§ EXERCISE REQUIREMENTS
From the data below, report how many lines contain the word "learned", giving the number and nothing else.

Start of SUPPLIED RECORDS

[LDA (VWN)] Mg3AuZn2 (P4/mmm), (110) surface, 9.3 Å film (remark: doubtful: it includes the strain energy of another functional's geometry): E_surf = 0.93 J m⁻²
[HSE06] C2 Cu1 Na1 (#123), (110) face, film 13.1 angstroms in thickness: E_surf = 0.16 J m⁻²
[HISS] Cu4 Sc1 Y5 (#123), (110) face, film 4.8 angstroms in thickness (remark: doubtful: it includes the strain energy of another functional's geometry): E_surf = 1.02 J m⁻²
[MACE-MPA-0 (machine-learned potential)] Al1 Pd4 Sc5 (#123), (110) face, film 4.6 angstroms in thickness: E_surf = 1.10 J m⁻²
[SCAN+rVV10] manganese monoselenide (MnSe) (#186), (101̄0) face, film 7.2 angstroms in thickness (remark: not the ground state; doubtful: it includes the strain energy of another functional's geometry): E_surf = 0.51 J m⁻²
[HSE06] Cd1 Hg2 Se5 Zn2 (#44), (010) face, film 6.3 angstroms in thickness: E_surf = 0.29 J m⁻²
[PET-MAD-S 1.6 (machine-learned potential)] KLaSSe (R3m), (11-20) surface, 8.6 Å film: E_surf = 0.69 J m⁻²
[HSE06] N1 Ta1 W1 (#157), (101̄0) face, film 18.0 angstroms in thickness (remark: doubtful: it includes the strain energy of another functional's geometry): E_surf = 2.77 J m⁻²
First-principles data

crystal; system; theory; remark; shortest interfacial S-Hf bond, adsorbate S to substrate Hf [Å]; minimum H-bond length, adsorbate S-H···O (H···acceptor distance) [Å]; largest S-H bond length change, adsorbed minus free molecule [Å]
H2S adsorbed on bare monoclinic HfO2(001); coverage 0.95 per nm², intact; r2SCAN+rVV10; "the surface is metastable, as it has a lower form; at best metastable, as a reacted form is lower in r2SCAN+rVV10"; 2.75; 1.89; 0.034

Calculated properties

r2SCAN+rVV10 run on Ga5InN6 (space group P3m1), +0.5% biaxial strain in the (0001) plane finished: effective mass of electrons = 0.16 m_0
PBEsol run on Sc2Y2AlN5 (space group R3m), +0.75% biaxial strain in the (0001) plane finished: strain energy E_s = 1.693 meV/atom, average in-plane stress (tensile positive) = 3.198 GPa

End of SUPPLIED RECORDS

§ RESPONSE
2